:: Task details ::
Return each line of the records below that contains the word "tetragonal".

[Stored items]
=====

InGa7As8 (Cm), Ga and In on each other's sites, charge: 0 by ML-r²SCAN → energy to exchange two nearby atoms -0.20 eV
FeNi2Rh (P4/mmm, No. 123), Fe and Rh on each other's sites, charge: 0 by ML-r²SCAN → energy to exchange two nearby atoms 0.36 eV
ordered RhSn0.25Ge0.75 (Pm, No. 6), Sn and Rh on each other's sites, charge: 0 by ML-r²SCAN → energy to exchange two nearby atoms 2.43 eV
Ti3Cu3Sb4 (P-3m1, No. 164), Cu and Ti on each other's sites, charge: 0 by ML-r2SCAN+rVV10 → energy to exchange two nearby atoms 1.38 eV
Er4Rh7Ge6 (Im-3m, No. 229), Ge and Rh on each other's sites, charge: 0 by ML-r²SCAN → energy to exchange two nearby atoms 2.21 eV
Ag2CdSiTe4 (Pmn2_1, No. 31), Ag and Cd on each other's sites, charge: 0 by ML-r²SCAN → energy to exchange two nearby atoms 0.13 eV
Li4Cd3Ga (P-4m2, No. 115), Li and Ga on each other's sites, charge: 0 by ML-r²SCAN → energy to exchange two nearby atoms 0.20 eV
Ru2SrGa (Fm-3m, No. 225), Ga and Sr on each other's sites, charge: 0 by ML-r²SCAN → energy to exchange two nearby atoms 1.25 eV
HfCoN (Pnma, No. 62), Co and Hf on each other's sites, charge: 0 by ML-r²SCAN → energy to exchange two nearby atoms 4.22 eV
MgSe2 (C2/c, No. 15), Mg and Se on each other's sites, charge: 0 by ML-r²SCAN → energy to exchange two nearby atoms 3.27 eV
Cu2SnO4 (P4_2/ncm, No. 138), Sn and Cu on each other's sites, charge: 0 by ML-r²SCAN → energy to exchange two nearby atoms 1.69 eV
FeAlN2 (I-42d, No. 122), Al and Fe on each other's sites, charge: 0 by ML-r²SCAN → energy to exchange two nearby atoms 0.22 eV
GdZnSbO (P4/nmm), Sb and Zn on each other's sites, charge: 0 by ML-r²SCAN → energy to exchange two nearby atoms 3.58 eV
MnMoS4 (P-6m2, No. 187), Mo and Mn on each other's sites, charge: 0 by ML-r2SCAN+rVV10 → energy to exchange two nearby atoms 0.62 eV
HfZr9InFe (Cc, No. 9), Hf and Zr on each other's sites, charge: 0 by ML-r²SCAN → energy to exchange two nearby atoms -0.19 eV
Sc3InSn2 (C2/c, No. 15), Sc and In on each other's sites, charge: 0 by ML-r²SCAN → energy to exchange two nearby atoms 1.24 eV
Co7Ge (Cmce, No. 64), Co and Ge on each other's sites, charge: 0 by ML-r²SCAN → energy to exchange two nearby atoms -0.08 eV
LaIr2In2 (I4/mmm, No. 139), In and Ir on each other's sites, charge: 0 by ML-r²SCAN → energy to exchange two nearby atoms 1.60 eV
HfGeO4 (I4_1md, No. 109), Ge and Hf on each other's sites, charge: 0 by ML-r²SCAN → energy to exchange two nearby atoms 0.01 eV
Mg2Co2SiZn5 (P4/mbm, No. 127), Co and Zn on each other's sites, charge: 0 by ML-r²SCAN → energy to exchange two nearby atoms 0.10 eV
Cd2GeO4 (I4/mmm, No. 139), Cd and Ge on each other's sites, charge: 0 by ML-r²SCAN → energy to exchange two nearby atoms 3.45 eV
YIr (Pm-3m, No. 221), Ir and Y on each other's sites, charge: 0 by ML-r²SCAN → energy to exchange two nearby atoms 4.92 eV
MgIn3Sn3 (R-3, No. 148), In and Mg on each other's sites, charge: 0 by ML-r²SCAN → energy to exchange two nearby atoms 0.11 eV
Ba6GaSb2 (P-62m, No. 189), Sb and Ga on each other's sites, charge: 0 by ML-r2SCAN+rVV10 → energy to exchange two nearby atoms 0.35 eV
SnTiO3 (P4mm, No. 99), Sn and Ti on each other's sites, charge: 0 by ML-r²SCAN → energy to exchange two nearby atoms 2.17 eV
FeZn (P4/mmm, No. 123), Fe and Zn on each other's sites, charge: 0 by ML-r²SCAN → energy to exchange two nearby atoms 0.44 eV
ZrCeN2 (P4/mmm), Ce and Zr on each other's sites, charge: 0 by ML-r²SCAN → energy to exchange two nearby atoms -0.12 eV
Co2ZrSi (Fm-3m, No. 225), Si and Zr on each other's sites, charge: 0 by ML-r²SCAN → energy to exchange two nearby atoms 2.62 eV
AlTa3N6 (P2_1/c, No. 14), N and Ta on each other's sites, charge: 0 by ML-r²SCAN → energy to exchange two nearby atoms 9.95 eV
Mg6Al3Ni10Pd6 (P321), Mg and Ni on each other's sites, charge: 0 by ML-r²SCAN → energy to exchange two nearby atoms 0.25 eV
Zr2Nb3 (R-3, No. 148), Nb and Zr on each other's sites, charge: 0 by ML-r2SCAN+rVV10 → energy to exchange two nearby atoms 0.14 eV
Sc3Cd (I4/mmm, No. 139), Cd and Sc on each other's sites, charge: 0 by ML-r²SCAN → energy to exchange two nearby atoms 0.85 eV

Machine-learning estimates for possibly hypothetical materials (not simulated directly):

Q: What does ML-r²SCAN+rVV10 with HSE06 band edges give for C on the As site (CAs) in orthorhombic Sr3AlAs3 in Cmce (remark: further charges may be stable)?
A: The transition level above valence band (0/-1) is 0.46 eV.

Q: What does ML-r2SCAN meta-GGA give for a (103) slab of tetragonal Rh5SnP in P4/mmm?
A: The surface energy is 1.79 J/m2.

Task: estimate the ML model of a learned potential result for amorphous Si97Al3 oxynitride with 35% N.
Answer: density 2.58 g/cm³

Task: estimate the ML-r2SCAN meta-GGA result for Y3PdPt2Sn3 in P312.
Answer: plasma frequency 2.85 eV

Q: What does ML-r²SCAN with HSE06 band edges give for the O self-interstitial (O_i) in triclinic Zr3O5(TeO3) in P-1 (remark: further charges may be stable)?
A: The transition level above valence band (0/-1) is 1.65 eV.

Task: estimate the ML-r2SCAN meta-GGA result for Zr5H6Al in Immm.
Answer: energy of formation -0.51 eV/atom

Q: What does ML-r²SCAN+rVV10 with HSE06 band edges give for Cu(111)/Sc2O3(110)?
A: The electron barrier is 2.40 eV.

Q: What does ML-r2SCAN meta-GGA give for YNiGa6 in P4/mmm?
A: The energy of formation is -0.43 eV/atom.

Q: What does ML-r2SCAN meta-GGA give for cubic SbSe in Fm-3m?
A: The phonon-limited resistivity at 300 K is 23.7 μΩ cm.

Q: What does ML-r2SCAN meta-GGA give for a (-111) slab of triclinic SrLi4SiO6 in P-1?
A: The surface energy is 0.76 J/m2.

Task: estimate the ML-r²SCAN with HSE06 band edges result for a Fe-site vacancy (VFe) in monoclinic Li4CoFeS4 in Cm (at the chemical potential limit most favorable to the defect) (remark: further charges may be stable).
Answer: formation energy with Fermi level in mid gap 1.02 eV

Q: What does ML-r2SCAN meta-GGA give for YLiCaTe3 in R3m?
A: The predicted band gap is 1.39 eV.

Task: estimate the ML-r2SCAN meta-GGA result for the manganese–selenium anti-site defect pair in hexagonal MnSe in P63/mmc (charge: 0).
Answer: energy to exchange two nearby atoms 8.14 eV

Task: estimate the ML-r²SCAN+U result for RbNiIrF6 in P-31c.
Answer: shear modulus 14.0 GPa

Q: What does ML-r²SCAN with hybrid band edges give for amorphous Zr0.8Ti0.2O2 on monolayer MoTe2 (remark: a learned potential made the glass; this method failed a lab check)?
A: The electron barrier is 0.93 eV.

Q: What does ML-r²SCAN+rVV10 give for 1:2 ordered perovskite Ba3MgNb2O9(10-12)/half-Heusler TaRuSb(110) (remark: this method failed a lab check)?
A: The work of separation is 1.70 J/m².

Q: What does ML-r²SCAN+U give for orthorhombic SrFe5OsO11 in Pnma (at T = 300 K)?
A: The isotopically pure lattice thermal conductivity is 3.7 W/(m K).

Q: What does ML-r²SCAN and PBEsol+U give for Cs6Ra3Fe2O9 in Fdd2?
A: The electronic permittivity is 4.18.

Q: What does ML-r2SCAN meta-GGA give for amorphous Al57Mo30Hf13 oxide (remark: a learned potential made the glass)?
A: The static dielectric constant is 11.4.

Q: What does ML-r²SCAN+rVV10 give for a (11-20) slab of rhombohedral KBrO3 in R3m?
A: The ionization energy is 6.72 eV.

Q: What does ML-r²SCAN with HSE06's shift give for amorphous Ti69Hf18Mo10Si3 oxide (remark: a learned potential made the glass; this method failed a lab check)?
A: The predicted Tauc gap is 3.98 eV.

Task: estimate the ML-r²SCAN+rVV10 result for tetragonal Ga2AlP3 in I-4m2.
Answer: mean electron mass 0.36 m_e

Q: What does ML-r²SCAN+rVV10 give for hexagonal SrAgP(0001)/cubic GaN(110) (remark: this method failed a lab check)?
A: The work of separation is 1.13 J/m².

Task: estimate the ML-r²SCAN with hybrid band edges result for amorphous Mg0.5Si0.5O1.09N0.27 on GaN (remark: a learned potential made the glass; this method failed a lab check).
Answer: electron barrier 2.53 eV

Q: What does ML-DFT (PBEsol) give for orthorhombic Ba2BeGeSi2 in Fmmm?
A: The phonon-limited resistivity at 300 K is 76 μΩ cm.

Q: What does ML-r²SCAN+rVV10 give for orthorhombic Ca3P2 in Pnma (remark: without LO-TO splitting)?
A: The top optical phonon is 314 cm-1.

Q: What does ML-r²SCAN+rVV10 with HSE06 band edges give for TiS3 monolayer contacted by RuAl(110) (remark: this method failed a lab check)?
A: The electron barrier is 0.04 eV.

Task: estimate the ML-r²SCAN+rVV10 result for P21212 Pd7Se4(110) on Fd-3m CoAl2O4(110) (remark: this method failed a lab check).
Answer: work of separation 1.16 J/m²

Task: estimate the ML-r2SCAN meta-GGA result for a (10-1) slab of monoclinic RbCuVHf3 in P21/m.
Answer: surface energy 0.38 J/m2

Task: estimate the ML-r²SCAN+rVV10 result for Cr(110)/Sn-terminated CaSnO3(010) (remark: this method failed a lab check).
Answer: work of separation 3.23 J/m²

Q: What does ML-r²SCAN+rVV10 with HSE06 band edges give for PbFCl-type LaSF(001) with an antifluorite Na2O(111) overlayer, lattice match 2?
A: The valence offset (film less substrate) is 1.59 eV.

Q: What does ML-r2SCAN meta-GGA give for the W5Si3/Si(001) interface, with segregated Zr?
A: The interface energy is 1.11 J/m².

=====

:: Result of the task ::
Q: What does ML-r2SCAN meta-GGA give for a (103) slab of tetragonal Rh5SnP in P4/mmm?
Task: estimate the ML-r²SCAN+rVV10 result for tetragonal Ga2AlP3 in I-4m2.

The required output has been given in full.